- **WHAT YOU SHOULD DO**:
Your answer should be the exact lines of the data below from the one containing "A: The lattice parameter a is 4.771" through the one containing "fluorine-terminated m-HfO<sub>2</sub>(-111) with"; please include nothing else.

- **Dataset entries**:
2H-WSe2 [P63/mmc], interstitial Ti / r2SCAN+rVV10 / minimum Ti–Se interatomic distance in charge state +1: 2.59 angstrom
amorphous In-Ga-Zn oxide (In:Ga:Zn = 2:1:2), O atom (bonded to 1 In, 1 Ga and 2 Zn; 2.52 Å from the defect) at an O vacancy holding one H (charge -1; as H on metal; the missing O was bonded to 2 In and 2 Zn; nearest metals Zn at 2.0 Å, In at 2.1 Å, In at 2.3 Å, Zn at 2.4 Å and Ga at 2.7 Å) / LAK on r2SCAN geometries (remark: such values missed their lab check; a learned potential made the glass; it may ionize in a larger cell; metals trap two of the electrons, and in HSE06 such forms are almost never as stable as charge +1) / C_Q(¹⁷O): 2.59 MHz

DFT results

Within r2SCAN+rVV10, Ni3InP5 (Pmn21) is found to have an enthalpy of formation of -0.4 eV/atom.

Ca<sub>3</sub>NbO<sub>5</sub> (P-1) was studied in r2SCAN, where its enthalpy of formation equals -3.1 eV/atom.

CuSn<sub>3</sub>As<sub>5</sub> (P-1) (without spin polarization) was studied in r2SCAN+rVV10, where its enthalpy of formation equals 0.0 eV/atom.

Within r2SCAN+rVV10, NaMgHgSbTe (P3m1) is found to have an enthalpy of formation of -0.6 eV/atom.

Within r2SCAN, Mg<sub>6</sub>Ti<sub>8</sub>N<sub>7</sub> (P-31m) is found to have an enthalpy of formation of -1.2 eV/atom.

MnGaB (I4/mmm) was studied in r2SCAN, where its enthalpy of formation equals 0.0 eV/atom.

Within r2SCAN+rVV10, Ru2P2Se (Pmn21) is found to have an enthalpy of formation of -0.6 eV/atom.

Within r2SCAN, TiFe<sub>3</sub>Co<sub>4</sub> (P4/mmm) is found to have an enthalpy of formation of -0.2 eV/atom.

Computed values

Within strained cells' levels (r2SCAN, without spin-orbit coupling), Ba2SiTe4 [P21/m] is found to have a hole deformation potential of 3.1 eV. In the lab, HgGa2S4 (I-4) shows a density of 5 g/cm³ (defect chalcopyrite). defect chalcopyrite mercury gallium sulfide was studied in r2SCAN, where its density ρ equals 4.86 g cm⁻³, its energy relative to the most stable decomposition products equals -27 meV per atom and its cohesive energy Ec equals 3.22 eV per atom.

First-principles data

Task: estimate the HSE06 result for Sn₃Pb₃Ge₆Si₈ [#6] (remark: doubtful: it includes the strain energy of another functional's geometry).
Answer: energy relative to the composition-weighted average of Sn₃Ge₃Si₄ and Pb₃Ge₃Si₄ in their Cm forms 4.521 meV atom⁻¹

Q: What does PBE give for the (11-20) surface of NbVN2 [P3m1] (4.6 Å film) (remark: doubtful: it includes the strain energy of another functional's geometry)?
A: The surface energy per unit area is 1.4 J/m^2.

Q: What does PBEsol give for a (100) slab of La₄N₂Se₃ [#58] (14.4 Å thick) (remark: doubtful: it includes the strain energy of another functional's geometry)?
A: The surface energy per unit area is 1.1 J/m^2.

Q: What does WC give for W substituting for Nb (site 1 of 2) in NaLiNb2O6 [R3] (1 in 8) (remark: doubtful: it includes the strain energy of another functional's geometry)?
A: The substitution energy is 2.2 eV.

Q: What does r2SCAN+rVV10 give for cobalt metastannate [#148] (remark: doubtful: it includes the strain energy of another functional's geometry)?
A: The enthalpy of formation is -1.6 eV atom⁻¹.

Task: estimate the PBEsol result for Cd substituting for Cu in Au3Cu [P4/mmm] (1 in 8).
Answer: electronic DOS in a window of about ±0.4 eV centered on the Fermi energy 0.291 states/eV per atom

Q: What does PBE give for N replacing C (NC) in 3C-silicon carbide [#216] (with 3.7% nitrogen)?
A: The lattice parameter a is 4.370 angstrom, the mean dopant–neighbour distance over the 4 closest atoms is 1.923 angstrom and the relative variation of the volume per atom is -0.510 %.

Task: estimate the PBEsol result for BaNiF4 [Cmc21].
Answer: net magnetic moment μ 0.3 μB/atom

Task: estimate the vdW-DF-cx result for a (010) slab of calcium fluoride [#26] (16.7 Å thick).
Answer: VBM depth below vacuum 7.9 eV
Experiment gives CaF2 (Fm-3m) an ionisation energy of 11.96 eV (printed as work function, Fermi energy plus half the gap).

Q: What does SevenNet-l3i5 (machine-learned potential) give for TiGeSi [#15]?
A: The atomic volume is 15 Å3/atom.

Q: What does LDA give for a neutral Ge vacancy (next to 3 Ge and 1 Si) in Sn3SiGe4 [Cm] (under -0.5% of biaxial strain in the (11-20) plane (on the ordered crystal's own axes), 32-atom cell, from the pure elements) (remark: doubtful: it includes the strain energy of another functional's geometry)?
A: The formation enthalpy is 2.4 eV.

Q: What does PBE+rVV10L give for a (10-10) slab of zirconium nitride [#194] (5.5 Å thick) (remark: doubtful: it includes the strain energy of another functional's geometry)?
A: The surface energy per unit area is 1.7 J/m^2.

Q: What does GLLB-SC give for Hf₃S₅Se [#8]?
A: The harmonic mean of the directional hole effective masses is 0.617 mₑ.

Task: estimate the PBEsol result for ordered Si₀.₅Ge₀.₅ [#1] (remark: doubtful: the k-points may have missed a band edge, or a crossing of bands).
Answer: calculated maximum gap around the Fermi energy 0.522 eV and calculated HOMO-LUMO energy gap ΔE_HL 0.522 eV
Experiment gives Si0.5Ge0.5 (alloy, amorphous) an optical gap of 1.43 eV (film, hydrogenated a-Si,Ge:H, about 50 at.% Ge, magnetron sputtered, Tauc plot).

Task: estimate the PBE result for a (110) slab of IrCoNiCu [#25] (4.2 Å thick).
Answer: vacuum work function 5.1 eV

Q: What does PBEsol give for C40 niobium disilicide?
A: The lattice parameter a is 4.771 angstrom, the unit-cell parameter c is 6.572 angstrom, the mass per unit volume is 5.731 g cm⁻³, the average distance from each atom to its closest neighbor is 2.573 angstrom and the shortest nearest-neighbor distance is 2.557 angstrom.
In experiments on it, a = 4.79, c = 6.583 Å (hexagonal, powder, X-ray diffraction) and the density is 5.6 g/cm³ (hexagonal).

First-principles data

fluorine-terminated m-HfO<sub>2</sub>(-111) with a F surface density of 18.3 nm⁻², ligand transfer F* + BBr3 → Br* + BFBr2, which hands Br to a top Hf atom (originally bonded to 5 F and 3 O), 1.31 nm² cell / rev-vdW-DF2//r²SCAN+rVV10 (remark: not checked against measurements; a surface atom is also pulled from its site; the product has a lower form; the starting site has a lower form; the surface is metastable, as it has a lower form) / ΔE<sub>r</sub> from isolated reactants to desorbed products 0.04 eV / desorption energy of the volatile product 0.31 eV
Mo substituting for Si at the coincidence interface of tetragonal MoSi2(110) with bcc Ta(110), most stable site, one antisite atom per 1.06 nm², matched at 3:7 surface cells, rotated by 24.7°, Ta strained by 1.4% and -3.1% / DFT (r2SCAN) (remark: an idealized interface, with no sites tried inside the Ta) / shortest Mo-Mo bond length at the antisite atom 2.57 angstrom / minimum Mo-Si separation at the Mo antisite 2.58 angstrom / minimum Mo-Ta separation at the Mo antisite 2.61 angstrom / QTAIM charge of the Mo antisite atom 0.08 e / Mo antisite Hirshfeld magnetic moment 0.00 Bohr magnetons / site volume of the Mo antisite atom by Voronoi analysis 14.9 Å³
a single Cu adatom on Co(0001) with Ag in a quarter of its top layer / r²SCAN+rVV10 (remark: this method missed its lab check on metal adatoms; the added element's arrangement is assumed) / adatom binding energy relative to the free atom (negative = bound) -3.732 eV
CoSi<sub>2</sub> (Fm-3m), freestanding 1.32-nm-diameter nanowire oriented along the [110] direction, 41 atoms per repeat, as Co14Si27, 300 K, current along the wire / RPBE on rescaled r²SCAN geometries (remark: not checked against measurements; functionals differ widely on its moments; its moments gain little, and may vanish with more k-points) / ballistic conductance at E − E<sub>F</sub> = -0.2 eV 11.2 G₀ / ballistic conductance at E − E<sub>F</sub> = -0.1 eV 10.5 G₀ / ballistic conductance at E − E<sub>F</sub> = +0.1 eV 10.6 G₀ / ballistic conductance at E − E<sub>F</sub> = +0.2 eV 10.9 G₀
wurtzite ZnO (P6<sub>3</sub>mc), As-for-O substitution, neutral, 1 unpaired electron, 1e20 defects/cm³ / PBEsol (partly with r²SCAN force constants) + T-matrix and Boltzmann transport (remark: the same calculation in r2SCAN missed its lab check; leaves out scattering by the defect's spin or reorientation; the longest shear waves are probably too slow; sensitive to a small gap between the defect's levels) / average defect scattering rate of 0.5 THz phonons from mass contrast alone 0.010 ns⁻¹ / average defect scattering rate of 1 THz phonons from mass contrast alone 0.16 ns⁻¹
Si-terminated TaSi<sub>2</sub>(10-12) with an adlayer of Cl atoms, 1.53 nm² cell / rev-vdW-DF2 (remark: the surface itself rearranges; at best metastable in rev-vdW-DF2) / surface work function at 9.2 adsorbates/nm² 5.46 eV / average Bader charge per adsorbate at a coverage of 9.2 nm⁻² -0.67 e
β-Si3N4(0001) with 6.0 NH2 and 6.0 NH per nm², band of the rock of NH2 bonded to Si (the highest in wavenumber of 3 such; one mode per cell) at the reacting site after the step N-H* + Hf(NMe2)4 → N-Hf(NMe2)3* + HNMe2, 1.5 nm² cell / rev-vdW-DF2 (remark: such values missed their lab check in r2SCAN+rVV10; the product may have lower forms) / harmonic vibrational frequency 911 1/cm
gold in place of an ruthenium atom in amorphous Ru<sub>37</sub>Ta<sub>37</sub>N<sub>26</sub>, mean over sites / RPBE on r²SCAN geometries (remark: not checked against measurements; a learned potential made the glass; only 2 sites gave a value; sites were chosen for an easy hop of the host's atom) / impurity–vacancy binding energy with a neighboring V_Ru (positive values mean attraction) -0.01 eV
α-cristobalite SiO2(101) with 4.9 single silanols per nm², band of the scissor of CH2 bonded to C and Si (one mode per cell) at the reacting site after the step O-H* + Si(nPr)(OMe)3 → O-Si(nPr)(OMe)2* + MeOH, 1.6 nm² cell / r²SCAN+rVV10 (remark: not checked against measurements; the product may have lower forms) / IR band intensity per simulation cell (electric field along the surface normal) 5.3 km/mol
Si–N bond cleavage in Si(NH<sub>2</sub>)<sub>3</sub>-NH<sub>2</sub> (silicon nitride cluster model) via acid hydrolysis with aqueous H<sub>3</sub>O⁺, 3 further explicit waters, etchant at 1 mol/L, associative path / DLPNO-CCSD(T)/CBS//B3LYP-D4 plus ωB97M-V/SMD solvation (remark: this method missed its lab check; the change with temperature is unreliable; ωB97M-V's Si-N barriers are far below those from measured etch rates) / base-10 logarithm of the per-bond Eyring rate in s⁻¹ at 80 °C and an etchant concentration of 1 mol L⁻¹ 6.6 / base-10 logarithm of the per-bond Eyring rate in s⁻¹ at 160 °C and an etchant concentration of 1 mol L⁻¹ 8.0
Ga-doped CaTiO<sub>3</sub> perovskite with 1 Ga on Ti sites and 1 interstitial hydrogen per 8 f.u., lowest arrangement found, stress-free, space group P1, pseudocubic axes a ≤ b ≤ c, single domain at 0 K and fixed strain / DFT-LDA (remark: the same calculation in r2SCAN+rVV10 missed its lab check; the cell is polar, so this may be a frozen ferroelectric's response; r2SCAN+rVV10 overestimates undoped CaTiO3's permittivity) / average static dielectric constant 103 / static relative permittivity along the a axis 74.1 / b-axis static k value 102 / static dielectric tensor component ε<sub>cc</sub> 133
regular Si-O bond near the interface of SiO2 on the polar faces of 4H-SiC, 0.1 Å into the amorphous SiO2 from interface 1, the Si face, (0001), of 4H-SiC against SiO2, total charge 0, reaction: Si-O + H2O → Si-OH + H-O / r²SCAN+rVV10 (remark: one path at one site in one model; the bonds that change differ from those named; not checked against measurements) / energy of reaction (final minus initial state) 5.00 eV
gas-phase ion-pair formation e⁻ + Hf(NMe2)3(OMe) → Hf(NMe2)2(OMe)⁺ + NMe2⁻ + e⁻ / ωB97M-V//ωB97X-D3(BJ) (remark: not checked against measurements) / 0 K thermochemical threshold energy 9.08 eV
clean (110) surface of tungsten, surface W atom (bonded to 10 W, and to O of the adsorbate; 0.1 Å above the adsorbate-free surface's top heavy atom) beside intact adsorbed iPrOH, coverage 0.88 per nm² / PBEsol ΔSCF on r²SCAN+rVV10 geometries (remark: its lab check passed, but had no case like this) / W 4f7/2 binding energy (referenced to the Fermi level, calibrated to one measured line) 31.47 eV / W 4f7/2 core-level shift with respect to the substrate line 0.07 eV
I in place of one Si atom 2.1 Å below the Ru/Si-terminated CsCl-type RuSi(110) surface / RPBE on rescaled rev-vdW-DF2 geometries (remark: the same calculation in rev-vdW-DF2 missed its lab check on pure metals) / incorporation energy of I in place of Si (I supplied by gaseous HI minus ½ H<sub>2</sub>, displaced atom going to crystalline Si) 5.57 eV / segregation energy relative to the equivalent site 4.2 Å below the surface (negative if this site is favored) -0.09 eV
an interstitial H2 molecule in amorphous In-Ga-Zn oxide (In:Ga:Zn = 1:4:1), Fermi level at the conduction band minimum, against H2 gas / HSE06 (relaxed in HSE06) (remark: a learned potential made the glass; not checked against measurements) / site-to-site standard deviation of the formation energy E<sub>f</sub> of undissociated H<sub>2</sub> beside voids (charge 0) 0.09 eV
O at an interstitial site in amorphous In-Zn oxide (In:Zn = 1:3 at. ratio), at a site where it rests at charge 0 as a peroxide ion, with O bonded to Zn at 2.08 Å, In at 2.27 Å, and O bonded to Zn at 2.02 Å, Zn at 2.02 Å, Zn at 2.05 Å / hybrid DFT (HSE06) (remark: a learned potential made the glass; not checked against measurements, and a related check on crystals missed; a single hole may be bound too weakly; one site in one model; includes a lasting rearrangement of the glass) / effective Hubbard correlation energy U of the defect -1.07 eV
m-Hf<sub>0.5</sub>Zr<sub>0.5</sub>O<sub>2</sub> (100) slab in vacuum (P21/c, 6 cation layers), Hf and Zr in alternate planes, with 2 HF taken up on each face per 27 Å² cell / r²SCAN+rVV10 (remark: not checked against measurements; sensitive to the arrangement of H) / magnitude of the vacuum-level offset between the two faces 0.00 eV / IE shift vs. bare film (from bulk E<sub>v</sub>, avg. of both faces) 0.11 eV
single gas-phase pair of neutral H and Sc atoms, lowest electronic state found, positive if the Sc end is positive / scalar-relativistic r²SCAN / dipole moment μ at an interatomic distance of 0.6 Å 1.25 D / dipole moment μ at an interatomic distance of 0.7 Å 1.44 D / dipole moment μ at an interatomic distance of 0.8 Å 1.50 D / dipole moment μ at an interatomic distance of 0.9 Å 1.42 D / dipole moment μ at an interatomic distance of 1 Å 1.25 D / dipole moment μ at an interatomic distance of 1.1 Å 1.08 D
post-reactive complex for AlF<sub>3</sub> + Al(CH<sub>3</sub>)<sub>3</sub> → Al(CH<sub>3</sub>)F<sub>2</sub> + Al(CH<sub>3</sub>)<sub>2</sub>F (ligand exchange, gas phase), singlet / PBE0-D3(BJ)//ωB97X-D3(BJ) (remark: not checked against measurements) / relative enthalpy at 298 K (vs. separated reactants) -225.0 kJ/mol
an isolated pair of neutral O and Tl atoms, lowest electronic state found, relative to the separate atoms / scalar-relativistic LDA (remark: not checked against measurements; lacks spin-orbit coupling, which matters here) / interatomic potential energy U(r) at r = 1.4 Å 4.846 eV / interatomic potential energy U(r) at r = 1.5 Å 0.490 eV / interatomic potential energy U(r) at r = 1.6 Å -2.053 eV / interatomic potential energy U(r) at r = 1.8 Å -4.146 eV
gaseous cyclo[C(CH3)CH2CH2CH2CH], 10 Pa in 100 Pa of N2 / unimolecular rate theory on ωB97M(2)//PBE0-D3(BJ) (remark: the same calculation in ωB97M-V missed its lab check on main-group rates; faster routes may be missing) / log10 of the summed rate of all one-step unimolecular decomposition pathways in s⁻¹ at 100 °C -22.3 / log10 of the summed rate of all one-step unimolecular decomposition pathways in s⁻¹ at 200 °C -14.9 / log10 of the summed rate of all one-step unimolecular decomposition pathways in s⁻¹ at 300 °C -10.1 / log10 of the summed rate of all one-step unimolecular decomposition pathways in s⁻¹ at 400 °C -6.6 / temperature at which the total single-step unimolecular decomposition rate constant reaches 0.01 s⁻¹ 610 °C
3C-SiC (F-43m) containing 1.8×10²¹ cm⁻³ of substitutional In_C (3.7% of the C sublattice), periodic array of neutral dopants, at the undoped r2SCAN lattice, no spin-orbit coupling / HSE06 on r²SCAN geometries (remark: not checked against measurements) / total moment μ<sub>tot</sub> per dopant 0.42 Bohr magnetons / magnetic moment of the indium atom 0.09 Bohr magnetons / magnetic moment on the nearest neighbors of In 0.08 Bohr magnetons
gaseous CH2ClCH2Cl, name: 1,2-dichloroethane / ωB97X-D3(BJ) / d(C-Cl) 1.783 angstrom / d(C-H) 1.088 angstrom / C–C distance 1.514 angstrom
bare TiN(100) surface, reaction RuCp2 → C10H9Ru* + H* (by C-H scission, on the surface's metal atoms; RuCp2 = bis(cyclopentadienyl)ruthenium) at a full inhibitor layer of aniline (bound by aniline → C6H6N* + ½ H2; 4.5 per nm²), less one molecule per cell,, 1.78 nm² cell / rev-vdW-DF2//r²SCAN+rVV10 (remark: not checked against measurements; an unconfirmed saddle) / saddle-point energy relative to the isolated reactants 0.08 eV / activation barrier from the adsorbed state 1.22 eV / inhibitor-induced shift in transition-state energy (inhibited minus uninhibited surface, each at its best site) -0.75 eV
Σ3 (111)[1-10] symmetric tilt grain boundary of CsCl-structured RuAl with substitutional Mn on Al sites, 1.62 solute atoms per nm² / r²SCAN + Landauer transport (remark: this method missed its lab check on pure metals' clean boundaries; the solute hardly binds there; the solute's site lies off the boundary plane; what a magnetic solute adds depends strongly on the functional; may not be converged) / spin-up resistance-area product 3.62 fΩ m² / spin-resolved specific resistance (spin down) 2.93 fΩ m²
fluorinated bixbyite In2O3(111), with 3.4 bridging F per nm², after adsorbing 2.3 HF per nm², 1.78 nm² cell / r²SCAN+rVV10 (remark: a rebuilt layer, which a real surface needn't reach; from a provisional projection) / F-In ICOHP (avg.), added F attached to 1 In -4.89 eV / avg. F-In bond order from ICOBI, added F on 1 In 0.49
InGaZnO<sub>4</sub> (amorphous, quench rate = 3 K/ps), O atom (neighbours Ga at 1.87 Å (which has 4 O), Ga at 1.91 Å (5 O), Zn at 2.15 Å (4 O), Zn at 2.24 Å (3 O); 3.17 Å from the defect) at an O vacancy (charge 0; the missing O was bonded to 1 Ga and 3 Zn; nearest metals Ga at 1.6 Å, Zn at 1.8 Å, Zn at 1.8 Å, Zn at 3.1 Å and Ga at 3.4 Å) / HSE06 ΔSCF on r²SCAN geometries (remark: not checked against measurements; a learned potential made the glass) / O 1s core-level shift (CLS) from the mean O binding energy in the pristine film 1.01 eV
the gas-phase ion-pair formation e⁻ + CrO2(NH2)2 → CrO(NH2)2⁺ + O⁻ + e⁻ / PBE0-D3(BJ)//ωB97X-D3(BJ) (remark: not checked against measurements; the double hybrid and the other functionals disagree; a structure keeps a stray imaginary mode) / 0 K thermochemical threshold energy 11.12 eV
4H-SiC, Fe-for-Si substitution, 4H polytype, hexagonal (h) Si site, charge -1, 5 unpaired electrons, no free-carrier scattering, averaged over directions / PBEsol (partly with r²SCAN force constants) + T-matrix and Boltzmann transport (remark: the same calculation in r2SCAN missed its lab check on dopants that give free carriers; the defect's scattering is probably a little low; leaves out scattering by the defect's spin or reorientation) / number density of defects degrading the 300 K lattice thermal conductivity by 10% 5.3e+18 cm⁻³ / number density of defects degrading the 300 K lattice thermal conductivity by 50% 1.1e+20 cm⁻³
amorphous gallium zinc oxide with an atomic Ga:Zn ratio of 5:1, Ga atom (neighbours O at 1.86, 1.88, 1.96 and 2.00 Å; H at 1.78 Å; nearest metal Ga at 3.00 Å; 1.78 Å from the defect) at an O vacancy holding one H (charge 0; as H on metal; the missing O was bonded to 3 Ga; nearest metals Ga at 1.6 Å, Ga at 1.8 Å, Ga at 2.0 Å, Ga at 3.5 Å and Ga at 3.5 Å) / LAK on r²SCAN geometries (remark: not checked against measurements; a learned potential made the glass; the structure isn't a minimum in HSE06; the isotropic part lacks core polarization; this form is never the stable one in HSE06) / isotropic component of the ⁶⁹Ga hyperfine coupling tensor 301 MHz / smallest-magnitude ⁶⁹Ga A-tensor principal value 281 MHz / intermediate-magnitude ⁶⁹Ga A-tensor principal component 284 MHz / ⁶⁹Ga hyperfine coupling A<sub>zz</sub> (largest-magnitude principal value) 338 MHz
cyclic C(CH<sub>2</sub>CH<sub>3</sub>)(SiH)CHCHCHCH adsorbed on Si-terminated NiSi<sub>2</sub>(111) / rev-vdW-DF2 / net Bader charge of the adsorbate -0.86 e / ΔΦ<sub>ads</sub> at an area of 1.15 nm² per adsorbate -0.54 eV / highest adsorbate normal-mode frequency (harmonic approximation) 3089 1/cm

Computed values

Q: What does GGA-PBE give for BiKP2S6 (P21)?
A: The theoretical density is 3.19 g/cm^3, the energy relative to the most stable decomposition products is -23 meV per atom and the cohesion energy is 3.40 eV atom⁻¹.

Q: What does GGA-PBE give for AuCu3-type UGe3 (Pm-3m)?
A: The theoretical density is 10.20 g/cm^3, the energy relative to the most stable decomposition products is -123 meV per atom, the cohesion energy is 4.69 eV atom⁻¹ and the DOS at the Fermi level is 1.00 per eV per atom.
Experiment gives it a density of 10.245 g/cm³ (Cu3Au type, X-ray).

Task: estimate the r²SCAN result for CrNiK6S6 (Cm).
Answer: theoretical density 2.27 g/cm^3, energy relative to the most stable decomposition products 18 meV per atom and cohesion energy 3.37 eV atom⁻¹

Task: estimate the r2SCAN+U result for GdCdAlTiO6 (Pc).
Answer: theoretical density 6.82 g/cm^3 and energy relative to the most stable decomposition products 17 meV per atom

- **RESULT FOR THIS TASK**:
A: The lattice parameter a is 4.771 angstrom, the unit-cell parameter c is 6.572 angstrom, the mass per unit volume is 5.731 g cm⁻³, the average distance from each atom to its closest neighbor is 2.573 angstrom and the shortest nearest-neighbor distance is 2.557 angstrom.
In experiments on it, a = 4.79, c = 6.583 Å (hexagonal, powder, X-ray diffraction) and the density is 5.6 g/cm³ (hexagonal).

First-principles data

fluorine-terminated m-HfO<sub>2</sub>(-111) with a F surface density of 18.3 nm⁻², ligand transfer F* + BBr3 → Br* + BFBr2, which hands Br to a top Hf atom (originally bonded to 5 F and 3 O), 1.31 nm² cell / rev-vdW-DF2//r²SCAN+rVV10 (remark: not checked against measurements; a surface atom is also pulled from its site; the product has a lower form; the starting site has a lower form; the surface is metastable, as it has a lower form) / ΔE<sub>r</sub> from isolated reactants to desorbed products 0.04 eV / desorption energy of the volatile product 0.31 eV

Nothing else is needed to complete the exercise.